Look below for the lines from the one with "Ag 1.007 5.823 10.99" to the one with "O 4.015 8.806 17.301", and copy exactly those lines, both ends included.

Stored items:
======

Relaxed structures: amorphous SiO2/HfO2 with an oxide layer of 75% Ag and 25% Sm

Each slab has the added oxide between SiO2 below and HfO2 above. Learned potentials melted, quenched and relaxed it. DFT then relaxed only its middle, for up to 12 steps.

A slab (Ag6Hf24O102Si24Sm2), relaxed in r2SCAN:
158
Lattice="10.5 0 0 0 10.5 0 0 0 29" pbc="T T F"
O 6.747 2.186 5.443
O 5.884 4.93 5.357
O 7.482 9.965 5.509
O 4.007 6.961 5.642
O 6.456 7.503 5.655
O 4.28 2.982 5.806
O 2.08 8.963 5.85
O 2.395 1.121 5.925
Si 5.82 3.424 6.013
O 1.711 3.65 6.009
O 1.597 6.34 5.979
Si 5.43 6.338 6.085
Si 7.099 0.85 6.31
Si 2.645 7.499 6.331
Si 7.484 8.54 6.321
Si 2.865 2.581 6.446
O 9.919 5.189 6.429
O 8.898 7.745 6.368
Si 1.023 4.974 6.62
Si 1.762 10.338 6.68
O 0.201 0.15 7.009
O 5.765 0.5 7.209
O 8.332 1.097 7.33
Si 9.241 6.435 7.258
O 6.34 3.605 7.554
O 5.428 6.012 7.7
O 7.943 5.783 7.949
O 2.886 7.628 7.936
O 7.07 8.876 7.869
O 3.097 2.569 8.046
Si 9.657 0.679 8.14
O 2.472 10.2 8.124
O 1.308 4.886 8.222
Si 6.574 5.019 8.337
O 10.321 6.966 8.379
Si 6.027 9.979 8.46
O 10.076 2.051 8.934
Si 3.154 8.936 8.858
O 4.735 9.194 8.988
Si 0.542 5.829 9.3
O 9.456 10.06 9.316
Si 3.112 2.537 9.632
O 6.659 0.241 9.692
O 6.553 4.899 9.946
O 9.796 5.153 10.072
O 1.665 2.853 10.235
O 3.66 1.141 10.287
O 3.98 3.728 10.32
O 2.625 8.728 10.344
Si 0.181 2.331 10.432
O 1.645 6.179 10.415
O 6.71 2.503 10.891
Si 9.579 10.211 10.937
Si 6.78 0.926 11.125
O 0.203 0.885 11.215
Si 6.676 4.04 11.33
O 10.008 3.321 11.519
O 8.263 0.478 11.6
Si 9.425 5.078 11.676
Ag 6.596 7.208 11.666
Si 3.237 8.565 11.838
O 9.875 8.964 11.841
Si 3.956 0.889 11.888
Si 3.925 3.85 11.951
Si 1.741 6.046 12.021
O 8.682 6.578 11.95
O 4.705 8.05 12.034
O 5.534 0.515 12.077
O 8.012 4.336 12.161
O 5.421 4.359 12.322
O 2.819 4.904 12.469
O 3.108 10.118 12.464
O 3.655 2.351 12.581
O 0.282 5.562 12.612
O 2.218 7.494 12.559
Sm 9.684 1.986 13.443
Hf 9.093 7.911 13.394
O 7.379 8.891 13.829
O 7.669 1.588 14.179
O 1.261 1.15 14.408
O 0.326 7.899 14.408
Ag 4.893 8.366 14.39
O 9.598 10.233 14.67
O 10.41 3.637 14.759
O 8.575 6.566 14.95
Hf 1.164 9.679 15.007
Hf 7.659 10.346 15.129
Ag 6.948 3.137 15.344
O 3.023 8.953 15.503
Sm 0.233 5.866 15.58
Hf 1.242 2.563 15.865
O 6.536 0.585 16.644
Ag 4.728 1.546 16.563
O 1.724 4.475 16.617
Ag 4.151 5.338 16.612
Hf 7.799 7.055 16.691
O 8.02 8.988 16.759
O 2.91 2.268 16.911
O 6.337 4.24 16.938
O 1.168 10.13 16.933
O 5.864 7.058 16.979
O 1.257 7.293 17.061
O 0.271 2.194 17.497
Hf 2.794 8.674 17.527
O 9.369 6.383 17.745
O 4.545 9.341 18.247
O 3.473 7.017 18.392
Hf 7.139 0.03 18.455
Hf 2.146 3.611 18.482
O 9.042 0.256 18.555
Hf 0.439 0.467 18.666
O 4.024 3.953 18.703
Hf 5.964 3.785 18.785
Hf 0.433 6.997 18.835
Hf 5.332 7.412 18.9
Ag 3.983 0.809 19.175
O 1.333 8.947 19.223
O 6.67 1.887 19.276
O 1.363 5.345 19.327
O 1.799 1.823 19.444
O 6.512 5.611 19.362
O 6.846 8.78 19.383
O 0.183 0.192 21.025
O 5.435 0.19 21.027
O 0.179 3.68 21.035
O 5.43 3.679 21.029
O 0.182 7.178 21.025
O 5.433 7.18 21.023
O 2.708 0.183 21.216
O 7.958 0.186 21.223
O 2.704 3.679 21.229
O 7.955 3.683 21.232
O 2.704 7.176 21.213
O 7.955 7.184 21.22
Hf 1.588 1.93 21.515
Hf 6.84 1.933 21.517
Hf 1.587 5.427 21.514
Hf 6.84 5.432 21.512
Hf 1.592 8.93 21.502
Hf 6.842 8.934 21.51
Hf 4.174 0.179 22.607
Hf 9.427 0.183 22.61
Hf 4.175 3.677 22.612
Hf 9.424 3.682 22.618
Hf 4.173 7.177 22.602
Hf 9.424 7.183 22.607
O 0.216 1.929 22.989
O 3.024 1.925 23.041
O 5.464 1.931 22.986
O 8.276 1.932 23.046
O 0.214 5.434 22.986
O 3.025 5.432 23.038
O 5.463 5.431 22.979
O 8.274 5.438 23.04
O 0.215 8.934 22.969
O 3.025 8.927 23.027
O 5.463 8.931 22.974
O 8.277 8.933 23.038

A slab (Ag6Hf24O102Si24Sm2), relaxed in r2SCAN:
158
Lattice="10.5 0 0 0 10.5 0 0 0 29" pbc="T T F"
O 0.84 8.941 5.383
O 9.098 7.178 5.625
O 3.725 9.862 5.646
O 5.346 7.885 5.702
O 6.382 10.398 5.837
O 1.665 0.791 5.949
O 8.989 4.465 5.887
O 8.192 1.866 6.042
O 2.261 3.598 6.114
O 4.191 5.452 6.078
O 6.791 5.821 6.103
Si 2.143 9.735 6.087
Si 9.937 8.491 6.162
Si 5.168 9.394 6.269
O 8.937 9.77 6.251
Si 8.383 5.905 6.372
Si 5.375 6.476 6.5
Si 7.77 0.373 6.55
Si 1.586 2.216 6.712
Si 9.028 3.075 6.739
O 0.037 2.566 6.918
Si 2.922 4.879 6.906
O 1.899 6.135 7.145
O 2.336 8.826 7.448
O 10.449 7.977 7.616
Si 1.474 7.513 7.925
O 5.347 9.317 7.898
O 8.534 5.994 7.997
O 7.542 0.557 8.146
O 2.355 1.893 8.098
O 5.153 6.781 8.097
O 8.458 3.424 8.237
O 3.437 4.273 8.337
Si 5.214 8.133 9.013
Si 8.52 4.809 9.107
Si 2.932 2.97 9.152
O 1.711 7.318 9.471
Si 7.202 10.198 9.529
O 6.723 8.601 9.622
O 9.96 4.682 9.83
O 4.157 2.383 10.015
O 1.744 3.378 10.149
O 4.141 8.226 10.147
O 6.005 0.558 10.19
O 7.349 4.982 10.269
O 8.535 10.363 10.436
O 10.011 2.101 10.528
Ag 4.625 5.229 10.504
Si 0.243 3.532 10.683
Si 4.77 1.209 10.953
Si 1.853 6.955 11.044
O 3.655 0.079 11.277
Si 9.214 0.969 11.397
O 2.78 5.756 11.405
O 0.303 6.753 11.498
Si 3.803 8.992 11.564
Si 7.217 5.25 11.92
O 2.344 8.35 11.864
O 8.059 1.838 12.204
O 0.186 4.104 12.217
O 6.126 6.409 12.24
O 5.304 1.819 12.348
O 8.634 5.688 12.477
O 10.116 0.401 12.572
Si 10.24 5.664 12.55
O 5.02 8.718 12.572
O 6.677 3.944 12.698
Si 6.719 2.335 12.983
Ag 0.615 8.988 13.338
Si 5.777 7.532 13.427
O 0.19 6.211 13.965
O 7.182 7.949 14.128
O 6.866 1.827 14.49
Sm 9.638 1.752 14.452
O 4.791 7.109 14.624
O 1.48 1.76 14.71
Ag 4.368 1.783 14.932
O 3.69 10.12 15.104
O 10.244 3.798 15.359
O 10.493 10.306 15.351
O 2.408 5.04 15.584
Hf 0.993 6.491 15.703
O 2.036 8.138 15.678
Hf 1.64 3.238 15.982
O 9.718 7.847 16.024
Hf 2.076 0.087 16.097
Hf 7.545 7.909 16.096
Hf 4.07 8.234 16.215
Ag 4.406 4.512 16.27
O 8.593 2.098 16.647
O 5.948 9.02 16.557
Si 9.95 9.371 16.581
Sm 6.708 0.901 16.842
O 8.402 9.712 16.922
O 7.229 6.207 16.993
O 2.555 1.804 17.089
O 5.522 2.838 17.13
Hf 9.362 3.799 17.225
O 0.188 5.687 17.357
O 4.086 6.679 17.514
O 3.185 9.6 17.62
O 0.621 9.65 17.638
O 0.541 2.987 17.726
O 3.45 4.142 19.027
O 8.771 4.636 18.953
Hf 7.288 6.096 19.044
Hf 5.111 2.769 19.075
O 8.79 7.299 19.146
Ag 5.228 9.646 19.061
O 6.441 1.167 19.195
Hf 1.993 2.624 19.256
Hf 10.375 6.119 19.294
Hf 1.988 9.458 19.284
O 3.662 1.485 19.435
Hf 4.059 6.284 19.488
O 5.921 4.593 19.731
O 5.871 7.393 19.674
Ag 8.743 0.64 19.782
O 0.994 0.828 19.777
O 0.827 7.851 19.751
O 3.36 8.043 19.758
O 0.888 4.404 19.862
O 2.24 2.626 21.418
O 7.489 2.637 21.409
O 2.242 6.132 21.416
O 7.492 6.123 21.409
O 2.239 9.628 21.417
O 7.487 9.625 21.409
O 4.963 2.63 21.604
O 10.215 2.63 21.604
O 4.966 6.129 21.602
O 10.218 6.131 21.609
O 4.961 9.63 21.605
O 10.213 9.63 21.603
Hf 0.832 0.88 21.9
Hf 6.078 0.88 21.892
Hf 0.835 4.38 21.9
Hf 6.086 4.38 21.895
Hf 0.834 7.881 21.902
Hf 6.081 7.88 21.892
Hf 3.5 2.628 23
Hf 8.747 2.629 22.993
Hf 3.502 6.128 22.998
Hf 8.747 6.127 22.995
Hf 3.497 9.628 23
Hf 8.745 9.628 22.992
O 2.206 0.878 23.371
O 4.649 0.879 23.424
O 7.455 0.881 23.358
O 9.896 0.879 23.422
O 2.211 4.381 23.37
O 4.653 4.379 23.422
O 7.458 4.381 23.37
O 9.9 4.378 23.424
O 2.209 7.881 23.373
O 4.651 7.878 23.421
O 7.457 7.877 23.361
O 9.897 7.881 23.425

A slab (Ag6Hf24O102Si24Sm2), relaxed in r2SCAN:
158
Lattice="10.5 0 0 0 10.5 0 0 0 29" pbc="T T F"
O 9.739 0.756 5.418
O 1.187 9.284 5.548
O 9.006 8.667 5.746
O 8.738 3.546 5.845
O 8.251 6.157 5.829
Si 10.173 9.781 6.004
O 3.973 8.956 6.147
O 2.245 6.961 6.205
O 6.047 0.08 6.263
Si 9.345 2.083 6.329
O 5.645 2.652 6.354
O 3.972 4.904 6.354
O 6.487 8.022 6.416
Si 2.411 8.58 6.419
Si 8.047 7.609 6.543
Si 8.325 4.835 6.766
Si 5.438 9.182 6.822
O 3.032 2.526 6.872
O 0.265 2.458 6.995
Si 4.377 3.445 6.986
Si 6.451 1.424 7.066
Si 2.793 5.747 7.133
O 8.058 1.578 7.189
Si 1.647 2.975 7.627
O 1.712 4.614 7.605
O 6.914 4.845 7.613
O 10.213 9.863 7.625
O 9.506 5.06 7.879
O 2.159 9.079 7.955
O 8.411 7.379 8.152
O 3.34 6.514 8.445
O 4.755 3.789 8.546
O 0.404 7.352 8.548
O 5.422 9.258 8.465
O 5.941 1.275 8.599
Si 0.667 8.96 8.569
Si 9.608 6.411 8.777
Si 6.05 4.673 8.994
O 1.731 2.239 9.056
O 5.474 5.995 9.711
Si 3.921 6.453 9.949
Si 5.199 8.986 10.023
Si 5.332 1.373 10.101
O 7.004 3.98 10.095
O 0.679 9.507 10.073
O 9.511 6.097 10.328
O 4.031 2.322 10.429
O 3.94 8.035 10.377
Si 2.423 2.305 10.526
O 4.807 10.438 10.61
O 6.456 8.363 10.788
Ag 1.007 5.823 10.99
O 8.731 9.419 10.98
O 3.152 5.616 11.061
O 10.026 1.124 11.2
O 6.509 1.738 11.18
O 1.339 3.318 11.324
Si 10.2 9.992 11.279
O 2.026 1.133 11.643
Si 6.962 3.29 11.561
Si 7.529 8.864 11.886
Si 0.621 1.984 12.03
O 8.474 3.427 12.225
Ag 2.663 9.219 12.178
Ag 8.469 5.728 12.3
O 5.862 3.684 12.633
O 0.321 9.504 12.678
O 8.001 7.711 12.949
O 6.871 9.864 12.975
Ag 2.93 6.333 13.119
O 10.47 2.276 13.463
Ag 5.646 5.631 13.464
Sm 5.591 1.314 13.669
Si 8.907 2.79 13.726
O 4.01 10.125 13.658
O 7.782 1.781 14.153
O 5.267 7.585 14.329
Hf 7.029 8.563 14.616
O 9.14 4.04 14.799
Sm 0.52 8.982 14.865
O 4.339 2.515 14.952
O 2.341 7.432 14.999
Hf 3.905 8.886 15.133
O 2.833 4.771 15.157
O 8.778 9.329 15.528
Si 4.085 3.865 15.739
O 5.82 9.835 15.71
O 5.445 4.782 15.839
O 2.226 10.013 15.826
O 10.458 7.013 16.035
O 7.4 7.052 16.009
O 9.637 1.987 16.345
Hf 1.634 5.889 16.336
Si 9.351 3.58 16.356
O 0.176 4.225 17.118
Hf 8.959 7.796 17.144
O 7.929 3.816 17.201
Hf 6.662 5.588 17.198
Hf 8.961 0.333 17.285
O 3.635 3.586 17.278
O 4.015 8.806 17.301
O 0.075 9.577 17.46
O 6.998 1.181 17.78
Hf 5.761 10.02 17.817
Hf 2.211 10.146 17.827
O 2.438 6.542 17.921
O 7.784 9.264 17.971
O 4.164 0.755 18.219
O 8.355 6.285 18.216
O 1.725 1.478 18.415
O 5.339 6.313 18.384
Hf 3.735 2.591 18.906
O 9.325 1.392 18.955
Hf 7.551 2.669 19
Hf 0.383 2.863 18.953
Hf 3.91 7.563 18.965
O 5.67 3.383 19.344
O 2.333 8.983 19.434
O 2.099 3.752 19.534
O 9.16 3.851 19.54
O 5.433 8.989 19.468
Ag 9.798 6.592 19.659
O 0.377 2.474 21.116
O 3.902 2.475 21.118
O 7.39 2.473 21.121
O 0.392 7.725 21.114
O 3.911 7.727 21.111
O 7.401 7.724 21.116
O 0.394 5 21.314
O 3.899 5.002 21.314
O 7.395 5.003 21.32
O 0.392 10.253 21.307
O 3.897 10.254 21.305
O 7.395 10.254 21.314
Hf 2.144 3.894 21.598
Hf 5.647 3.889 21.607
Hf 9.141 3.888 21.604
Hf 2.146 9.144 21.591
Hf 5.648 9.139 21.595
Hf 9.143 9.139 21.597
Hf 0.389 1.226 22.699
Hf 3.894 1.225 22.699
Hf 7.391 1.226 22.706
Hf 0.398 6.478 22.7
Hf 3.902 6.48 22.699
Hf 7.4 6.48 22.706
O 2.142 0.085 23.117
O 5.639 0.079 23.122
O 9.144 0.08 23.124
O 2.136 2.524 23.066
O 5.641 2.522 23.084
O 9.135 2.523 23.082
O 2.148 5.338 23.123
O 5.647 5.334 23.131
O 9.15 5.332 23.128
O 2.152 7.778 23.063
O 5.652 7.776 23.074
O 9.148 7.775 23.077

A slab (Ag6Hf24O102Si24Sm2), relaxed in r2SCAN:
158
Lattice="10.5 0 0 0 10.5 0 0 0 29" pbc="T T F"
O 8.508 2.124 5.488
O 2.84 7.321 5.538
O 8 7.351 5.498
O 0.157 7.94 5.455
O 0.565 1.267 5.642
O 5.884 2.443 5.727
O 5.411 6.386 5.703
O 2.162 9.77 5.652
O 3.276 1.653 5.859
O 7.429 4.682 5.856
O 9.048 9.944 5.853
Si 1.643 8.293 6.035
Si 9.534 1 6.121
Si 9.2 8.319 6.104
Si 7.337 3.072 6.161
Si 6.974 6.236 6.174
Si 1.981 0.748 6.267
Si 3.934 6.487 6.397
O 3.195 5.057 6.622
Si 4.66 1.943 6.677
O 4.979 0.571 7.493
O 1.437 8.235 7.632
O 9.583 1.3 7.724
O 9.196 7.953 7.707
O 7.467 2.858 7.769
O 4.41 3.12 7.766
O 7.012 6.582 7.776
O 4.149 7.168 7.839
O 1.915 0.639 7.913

======

→ **RESPONSE TO THIS EXERCISE**:
Ag 1.007 5.823 10.99
O 8.731 9.419 10.98
O 3.152 5.616 11.061
O 10.026 1.124 11.2
O 6.509 1.738 11.18
O 1.339 3.318 11.324
Si 10.2 9.992 11.279
O 2.026 1.133 11.643
Si 6.962 3.29 11.561
Si 7.529 8.864 11.886
Si 0.621 1.984 12.03
O 8.474 3.427 12.225
Ag 2.663 9.219 12.178
Ag 8.469 5.728 12.3
O 5.862 3.684 12.633
O 0.321 9.504 12.678
O 8.001 7.711 12.949
O 6.871 9.864 12.975
Ag 2.93 6.333 13.119
O 10.47 2.276 13.463
Ag 5.646 5.631 13.464
Sm 5.591 1.314 13.669
Si 8.907 2.79 13.726
O 4.01 10.125 13.658
O 7.782 1.781 14.153
O 5.267 7.585 14.329
Hf 7.029 8.563 14.616
O 9.14 4.04 14.799
Sm 0.52 8.982 14.865
O 4.339 2.515 14.952
O 2.341 7.432 14.999
Hf 3.905 8.886 15.133
O 2.833 4.771 15.157
O 8.778 9.329 15.528
Si 4.085 3.865 15.739
O 5.82 9.835 15.71
O 5.445 4.782 15.839
O 2.226 10.013 15.826
O 10.458 7.013 16.035
O 7.4 7.052 16.009
O 9.637 1.987 16.345
Hf 1.634 5.889 16.336
Si 9.351 3.58 16.356
O 0.176 4.225 17.118
Hf 8.959 7.796 17.144
O 7.929 3.816 17.201
Hf 6.662 5.588 17.198
Hf 8.961 0.333 17.285
O 3.635 3.586 17.278
O 4.015 8.806 17.301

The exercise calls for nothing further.